-- TASK REQUIREMENTS --
Copy word for word, please, the lines of the entries below running from the one containing "Hf 9.958 3.654 19.541" to the one containing "O 0.675 10.197 1.895", both ends included.

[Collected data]
=======

Relaxed structures from a DFT study of an adlayer of atomic Cl on Co/Si-terminated CoSi2(110)

They can include metastable forms and reference structures, such as a clean host or a free molecule. Learned potentials proposed many of the starting structures, and made any amorphous part.

A slab (Cl15Co30Si60), relaxed in rev-vdW-DF2 with the first 54 atoms held:
105
Lattice="11.3475 0 0 -3.7825 10.6985 0 0 0 22.5" pbc="T T F"
Co 0 0 6
Si 6.935 0.446 6
Si 9.456 1.337 6
Co 5.043 1.783 6
Si 0.63 2.229 6
Si 3.152 3.12 6
Co -1.261 3.566 6
Si 5.674 4.012 6
Si 8.195 4.904 6
Co 3.783 5.349 6
Si -0.63 5.795 6
Si 1.891 6.687 6
Co -2.522 7.132 6
Si 4.413 7.578 6
Si 6.935 8.47 6
Co 2.522 8.915 6
Si -1.891 9.361 6
Si 0.63 10.253 6
Si 1.261 0.446 7.891
Co 8.195 0.892 7.891
Si 3.783 1.337 7.891
Si 6.304 2.229 7.891
Co 1.891 2.675 7.891
Si 8.826 3.12 7.891
Si 0 4.012 7.891
Co 6.935 4.458 7.891
Si 2.522 4.904 7.891
Si 5.043 5.795 7.891
Co 0.63 6.241 7.891
Si 7.565 6.687 7.891
Si -1.261 7.578 7.891
Co 5.674 8.024 7.891
Si 1.261 8.47 7.891
Si 3.782 9.361 7.891
Co -0.63 9.807 7.891
Si 6.304 10.253 7.891
Co 0 0 9.783
Si 6.935 0.446 9.783
Si 9.456 1.337 9.783
Co 5.043 1.783 9.783
Si 0.63 2.229 9.783
Si 3.152 3.12 9.783
Co -1.261 3.566 9.783
Si 5.674 4.012 9.783
Si 8.195 4.904 9.783
Co 3.783 5.349 9.783
Si -0.63 5.795 9.783
Si 1.891 6.687 9.783
Co -2.522 7.132 9.783
Si 4.413 7.578 9.783
Si 6.935 8.47 9.783
Co 2.522 8.915 9.783
Si -1.891 9.361 9.783
Si 0.63 10.253 9.783
Si 1.277 0.42 11.606
Si 8.817 3.15 11.607
Si 0.001 4.016 11.648
Si 2.513 4.94 11.622
Si 5.068 5.779 11.629
Si -1.27 7.582 11.644
Si 3.794 9.351 11.587
Si 6.297 10.246 11.62
Co 8.151 0.904 11.679
Relaxed structures from a DFT study of an O vacancy near the interface of amorphous HfO2 on amorphous In3GaZn2O8

They can include metastable forms and reference structures, such as a clean host or a free molecule. Learned potentials proposed many of the starting structures, and made any amorphous part.

A periodic cell (Ga10Hf40In30O159Zn20), relaxed in r2SCAN:
259
Lattice="11 0 0 0 11 0 0 0 26.6804" pbc="T T T"
O 4.284 5.697 0.296
In 1.707 9.252 0.294
O 5.039 10.959 0.478
Ga 0.802 4.059 0.739
O 3.463 8.23 0.695
O 10.463 5.355 0.854
In 9.587 1.805 0.959
Zn 5.032 1.832 1.072
O 0.4 7.736 1.098
O 6.953 5.262 1.414
Zn 6.882 7.368 1.422
O 8.833 7.311 1.531
O 7.4 9.633 1.46
In 9.611 9.347 1.811
O 0.513 2.593 1.877
O 0.694 10.169 1.919
O 1.905 5.005 2.001
In 4.823 9.485 1.976
In 3.651 6.451 2.105
In 1.782 0.946 2.186
In 8.848 5.245 2.311
Zn 7.225 0.344 2.378
O 3.523 2.139 2.393
Ga 0.728 6.439 2.409
O 9.228 0.364 2.475
O 6.358 2.198 2.53
Zn 5.921 4.067 2.499
O 9.082 3.176 2.735
O 5.369 7.575 2.738
O 3.117 10.384 2.975
Zn 3.001 3.758 3.343
O 2.122 7.302 3.29
O 4.568 4.983 3.476
O 10.502 5.845 3.646
O 5.78 10.634 3.567
Zn 4.307 0.878 3.783
In 1.563 9.198 3.803
O 10.278 9.033 3.896
Zn 7.733 2.399 3.963
In 10.933 3.436 3.965
O 0.694 1.286 4.204
O 7.869 5.595 4.213
In 9.973 0.087 4.535
In 5.758 6.553 4.663
In 9.241 7.34 4.707
O 8.018 0.653 4.937
O 1.834 3.798 4.884
O 7.271 8.05 4.912
O 3.539 1.386 5.427
In 6.652 9.905 5.373
O 7.039 3.063 5.667
O 9.764 3.653 5.663
Ga 8.06 4.635 5.841
O 3.871 6.868 5.758
O 1.894 9.141 5.865
In 1.565 1.445 6.176
In 2.612 5.225 6.228
O 6.296 5.451 6.357
O 4.757 9.701 6.413
O 10.76 0.127 6.525
O 9.892 8.003 6.572
Ga 3.421 8.41 6.637
Ga 4.254 0.439 6.835
In 7.66 1.424 6.945
Zn 5.479 3.557 6.852
Zn 0.321 9.236 6.979
O 7.515 10.35 7.236
O 5.587 1.547 7.422
O 8.786 5.368 7.434
O 0.993 5.568 7.442
O 3.79 4.147 7.519
In 10.533 4.029 7.677
O 2.737 0.455 7.859
Ga 9.142 7.105 7.943
O 0.848 2.354 7.966
O 9.068 2.325 8.139
Zn 6.47 6.033 8.145
O 2.989 8.098 8.473
In 10.382 0.626 8.575
O 6.361 4.058 8.807
O 7.547 7.585 8.789
O 0.56 9.778 8.894
Zn 1.399 6.691 8.968
In 7.065 9.715 9.128
O 10.405 7.024 9.29
Zn 5.41 1.291 9.396
Zn 2.155 2.076 9.375
In 2.664 10.008 9.426
In 4.357 4.465 9.539
O 4.916 10.364 9.659
O 7.269 1.111 9.753
In 8.006 3.327 9.795
O 10.029 4.261 9.823
O 5.335 6.413 9.756
O 9.123 10.022 9.769
O 4.031 2.459 9.927
O 2.681 5.661 10.195
Ga 10.556 8.789 10.272
O 10.475 1.204 10.576
In 3.733 7.431 10.588
O 2.34 0.53 10.781
Ga 9.807 5.913 10.811
O 1.282 7.922 10.771
In 6.994 7.076 11.012
O 1.672 3.018 11.203
O 8.011 5.275 11.232
O 6.666 9.133 11.209
In 8.566 0.526 11.257
O 9.194 7.668 11.338
In 10.623 3.07 11.592
Ga 5.127 10.124 11.605
O 3.511 9.138 11.714
O 8.504 2.664 11.803
Zn 0.791 0.405 11.88
In 3.595 1.973 11.953
O 4.061 4.099 12.135
In 2.066 4.875 12.074
O 10.881 5.234 12.223
O 10.865 9.717 12.208
O 5.463 0.901 12.28
O 5.314 6.833 12.483
In 1.388 8.318 12.812
Zn 8.126 4.222 12.942
In 9.175 8.686 13.128
O 8.233 10.67 13.122
Ga 5.027 5.178 13.217
O 10.824 1.622 13.259
O 2.307 6.494 13.479
O 2.619 1.018 13.591
O 5.267 9.88 13.719
O 6.445 4.181 13.796
Zn 5.858 8.03 13.949
O 1.325 3.91 13.955
O 10.71 7.462 13.985
O 7.714 7.644 14.09
Hf 6.414 0.479 14.188
Zn 3.428 10.351 14.306
Zn 9.762 0.446 14.373
O 9.351 4.433 14.468
Hf 0.113 5.546 14.464
Hf 1.271 2.058 14.696
O 2.196 8.834 14.738
O 4.361 5.355 14.997
O 5.281 1.959 15.075
O 8.167 0.723 15.344
Hf 3.117 6.979 15.363
O 0.422 0.176 15.479
Zn 8.395 6.749 15.593
Hf 5.818 3.95 15.743
O 4.867 8.015 15.655
O 1.549 5.876 16.025
O 2.699 2.324 16.098
O 5.998 10.807 16.182
O 3.174 10.724 16.271
O 7.448 2.862 16.434
O 7.052 5.445 16.38
O 10.075 5.928 16.354
O 0.199 3.253 16.459
Hf 9.197 3.887 16.481
Hf 1.386 9.835 16.62
Hf 4.386 1.237 16.826
O 7.64 7.974 17.02
Hf 5.797 8.957 17.164
Hf 7.753 0.946 17.28
O 4.708 3.425 17.339
O 2.499 7.909 17.327
O 10.789 8.439 17.322
O 9.419 10.742 17.646
Hf 1.917 3.244 17.694
Hf 0.699 6.662 17.728
O 9.264 2.158 18.144
O 8.722 4.692 18.207
O 5.927 1.286 18.332
Hf 7.063 6.075 18.332
Hf 8.991 8.863 18.331
O 5.332 7.394 18.41
O 1.281 10.786 18.418
O 4.496 9.903 18.487
O 7.206 10.024 18.539
O 3.276 1.904 18.602
O 1.938 5.03 18.615
O 0.758 2.294 19.021
Hf 10.474 0.604 19.174
O 6.016 4.828 19.314
Hf 5.213 3.029 19.422
O 10.665 5.795 19.432
Hf 3.6 8.159 19.363
Hf 9.958 3.654 19.541
O 8.362 7.206 19.467
O 1.436 7.677 19.664
O 10.011 9.519 19.952
Hf 5.872 10.704 20.025
Hf 2.49 0.699 20.074
O 6.795 2.463 20.499
O 3.562 6.493 20.531
Hf 1.476 5.716 20.615
O 4.472 1.045 20.684
O 9.766 1.91 20.68
O 8.622 4.504 20.717
O 2.668 9.706 20.66
O 5.028 9.024 20.876
O 0.617 0.208 20.95
O 4.244 3.695 21.098
O 0.378 3.988 21.098
Hf 9.259 6.341 21.157
Hf 0.666 9.082 21.171
O 7.278 10.644 21.391
O 2.244 1.95 21.688
O 0.078 6.975 21.802
Hf 7.428 3.477 22.031
Hf 0.256 2.105 22.128
O 8.008 7.604 22.069
Hf 4.353 5.502 22.184
O 6.366 5.199 22.375
O 2.221 5.642 22.493
Hf 4.106 2.16 22.64
Hf 3.877 9.13 22.596
Hf 8.186 9.522 22.663
O 1.94 8.556 22.771
O 10.214 9.388 22.751
O 8.828 5.346 23.048
O 4.137 0.043 23.076
O 6.146 2.339 23.235
O 8.899 2.589 23.235
O 4.761 7.346 23.202
O 4.003 4.062 23.582
O 0.583 0.652 23.711
O 0.432 3.226 23.813
Hf 7.232 6.573 23.807
Hf 1.334 6.864 23.827
O 7.246 8.633 24.235
O 8.616 10.906 24.211
O 3.209 1.859 24.544
Hf 9.714 4.18 24.536
Hf 7.508 1.665 24.667
Hf 10.493 10.214 24.698
O 3.77 9.175 24.802
O 6.118 0.159 24.884
O 10.908 5.891 24.856
O 5.73 5.78 24.985
O 2.783 6.288 25.006
Hf 4.1 0.108 25.242
O 0.58 8.478 25.216
Hf 1.158 1.847 25.298
O 7.989 3.507 25.414
O 8.393 6.24 25.456
Hf 3.83 4.264 25.571
Hf 4.462 7.357 25.605
Hf 7.253 9.874 26.085
O 10.809 0.519 26.19
O 10.553 3.075 26.163
O 9.261 9.12 26.178
O 5.262 3.096 26.316
O 2.123 3.503 26.256
Zn 6.714 4.641 26.302
Hf 10.011 7.091 26.338
O 2.349 0.263 26.409
O 6.044 8.242 26.521
O 7.915 0.947 26.59

A periodic cell (Ga10Hf40In30O159Zn20, charge +2), relaxed in r2SCAN:
259
Lattice="11 0 0 0 11 0 0 0 26.6804" pbc="T T T"
O 4.308 5.724 0.316
In 1.703 9.242 0.266
O 5.061 10.988 0.497
Ga 0.814 4.072 0.733
O 3.456 8.249 0.711
O 10.477 5.373 0.887
In 9.602 1.822 0.951
Zn 5.058 1.857 1.08
O 0.386 7.765 1.117
O 6.976 5.279 1.423
Zn 6.881 7.367 1.424
O 7.39 9.649 1.479
O 8.83 7.326 1.583
In 9.592 9.37 1.788
O 0.559 2.6 1.899
O 0.675 10.197 1.895
In 1.85 0.94 2.008
O 1.918 5.042 1.966
In 4.843 9.497 1.957
In 3.636 6.494 2.104
Zn 7.195 0.396 2.317
In 8.86 5.237 2.325
O 3.556 2.132 2.411
Ga 0.712 6.441 2.404
O 9.209 0.387 2.464
O 6.408 2.26 2.507
Zn 5.906 4.107 2.477
O 9.12 3.175 2.757
O 5.361 7.596 2.753
O 3.106 10.392 2.926
Zn 3.007 3.781 3.25
O 2.094 7.319 3.3
O 4.571 5.014 3.477
O 5.749 10.691 3.552
O 10.482 5.892 3.65
In 1.518 9.232 3.699
Zn 4.21 0.843 3.844
O 10.245 9.075 3.891
Zn 7.721 2.433 3.974
In 10.976 3.368 3.97
O 0.688 1.247 4.233
O 7.861 5.602 4.229
In 9.917 0.129 4.487
In 9.201 7.358 4.633
In 5.74 6.579 4.665
O 1.849 3.905 4.759
O 7.974 0.68 4.933
O 7.254 8.087 4.873
In 6.607 9.934 5.329
O 3.477 1.304 5.514
O 9.762 3.62 5.624
O 7.026 3.084 5.694
O 3.812 6.925 5.703
Ga 8.061 4.635 5.846
O 1.838 9.332 5.76
In 2.622 5.23 6.149
In 1.519 1.098 6.216
O 6.3 5.508 6.365
O 4.733 9.689 6.394
O 10.605 0.063 6.493
O 9.883 7.867 6.529
Ga 3.318 8.475 6.563
Ga 4.242 0.397 6.944
Zn 5.476 3.586 6.903
Zn 0.238 9.179 6.873
In 7.629 1.419 6.958
O 7.469 10.34 7.199
O 5.557 1.573 7.409
O 0.99 5.473 7.373
O 3.804 4.274 7.529
O 8.795 5.245 7.469
In 10.566 3.929 7.631
O 2.709 0.295 7.941
O 0.836 2.219 7.927
Ga 9.163 6.974 7.919
O 9.084 2.306 8.106
Zn 6.349 6.06 8.168
O 2.777 8.102 8.312
In 10.333 0.596 8.58
O 0.433 9.744 8.739
O 6.31 4.098 8.834
Zn 1.491 6.655 8.803
O 7.58 7.52 8.765
In 6.992 9.653 9.061
Zn 2.144 1.933 9.338
O 10.483 6.974 9.261
Zn 5.413 1.349 9.411
In 4.272 4.505 9.582
In 2.526 9.815 9.571
O 4.987 10.415 9.57
O 7.279 1.23 9.678
In 8.014 3.386 9.742
O 9.028 10.029 9.741
O 10.066 4.235 9.795
O 5.261 6.441 9.821
O 3.974 2.469 9.876
Ga 10.415 8.758 10.067
O 2.573 5.816 10.263
O 10.457 1.088 10.624
O 2.259 0.489 10.789
Ga 9.851 5.889 10.808
O 1.058 8.514 10.935
In 7.027 7.047 10.969
In 3.815 7.248 11.148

=======

-- YOUR RESPONSE --
Hf 9.958 3.654 19.541
O 8.362 7.206 19.467
O 1.436 7.677 19.664
O 10.011 9.519 19.952
Hf 5.872 10.704 20.025
Hf 2.49 0.699 20.074
O 6.795 2.463 20.499
O 3.562 6.493 20.531
Hf 1.476 5.716 20.615
O 4.472 1.045 20.684
O 9.766 1.91 20.68
O 8.622 4.504 20.717
O 2.668 9.706 20.66
O 5.028 9.024 20.876
O 0.617 0.208 20.95
O 4.244 3.695 21.098
O 0.378 3.988 21.098
Hf 9.259 6.341 21.157
Hf 0.666 9.082 21.171
O 7.278 10.644 21.391
O 2.244 1.95 21.688
O 0.078 6.975 21.802
Hf 7.428 3.477 22.031
Hf 0.256 2.105 22.128
O 8.008 7.604 22.069
Hf 4.353 5.502 22.184
O 6.366 5.199 22.375
O 2.221 5.642 22.493
Hf 4.106 2.16 22.64
Hf 3.877 9.13 22.596
Hf 8.186 9.522 22.663
O 1.94 8.556 22.771
O 10.214 9.388 22.751
O 8.828 5.346 23.048
O 4.137 0.043 23.076
O 6.146 2.339 23.235
O 8.899 2.589 23.235
O 4.761 7.346 23.202
O 4.003 4.062 23.582
O 0.583 0.652 23.711
O 0.432 3.226 23.813
Hf 7.232 6.573 23.807
Hf 1.334 6.864 23.827
O 7.246 8.633 24.235
O 8.616 10.906 24.211
O 3.209 1.859 24.544
Hf 9.714 4.18 24.536
Hf 7.508 1.665 24.667
Hf 10.493 10.214 24.698
O 3.77 9.175 24.802
O 6.118 0.159 24.884
O 10.908 5.891 24.856
O 5.73 5.78 24.985
O 2.783 6.288 25.006
Hf 4.1 0.108 25.242
O 0.58 8.478 25.216
Hf 1.158 1.847 25.298
O 7.989 3.507 25.414
O 8.393 6.24 25.456
Hf 3.83 4.264 25.571
Hf 4.462 7.357 25.605
Hf 7.253 9.874 26.085
O 10.809 0.519 26.19
O 10.553 3.075 26.163
O 9.261 9.12 26.178
O 5.262 3.096 26.316
O 2.123 3.503 26.256
Zn 6.714 4.641 26.302
Hf 10.011 7.091 26.338
O 2.349 0.263 26.409
O 6.044 8.242 26.521
O 7.915 0.947 26.59

A periodic cell (Ga10Hf40In30O159Zn20, charge +2), relaxed in r2SCAN:
259
Lattice="11 0 0 0 11 0 0 0 26.6804" pbc="T T T"
O 4.308 5.724 0.316
In 1.703 9.242 0.266
O 5.061 10.988 0.497
Ga 0.814 4.072 0.733
O 3.456 8.249 0.711
O 10.477 5.373 0.887
In 9.602 1.822 0.951
Zn 5.058 1.857 1.08
O 0.386 7.765 1.117
O 6.976 5.279 1.423
Zn 6.881 7.367 1.424
O 7.39 9.649 1.479
O 8.83 7.326 1.583
In 9.592 9.37 1.788
O 0.559 2.6 1.899
O 0.675 10.197 1.895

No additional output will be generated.